### Assignment
Each line below needs to be repeated precisely as it is.

### Given data
________

First-principles data

crystal	symmetry	case	functional	result
2H-WS2	P63/mmc, hexagonal	Cu_i, at the chemical potential limit most favorable to the defect	r2SCAN+rVV10 with HSE06 band edges	defect formation energy at the valence band maximum (q = +1) 0.46 eV; defect formation energy at the valence band maximum (q = 0) 1.96 eV; defect formation energy at the valence band maximum (q = -1) 3.84 eV
AgSbF6	Ia-3	interstitial Ag, in the growth that favours it most	r2SCAN with HSE06 band edges	defect formation energy at the valence band maximum (q = +1) -1.54 eV; defect formation energy at the valence band maximum (q = -1) 5.01 eV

________

### Task answer
First-principles data

crystal	symmetry	case	functional	result
2H-WS2	P63/mmc, hexagonal	Cu_i, at the chemical potential limit most favorable to the defect	r2SCAN+rVV10 with HSE06 band edges	defect formation energy at the valence band maximum (q = +1) 0.46 eV; defect formation energy at the valence band maximum (q = 0) 1.96 eV; defect formation energy at the valence band maximum (q = -1) 3.84 eV
AgSbF6	Ia-3	interstitial Ag, in the growth that favours it most	r2SCAN with HSE06 band edges	defect formation energy at the valence band maximum (q = +1) -1.54 eV; defect formation energy at the valence band maximum (q = -1) 5.01 eV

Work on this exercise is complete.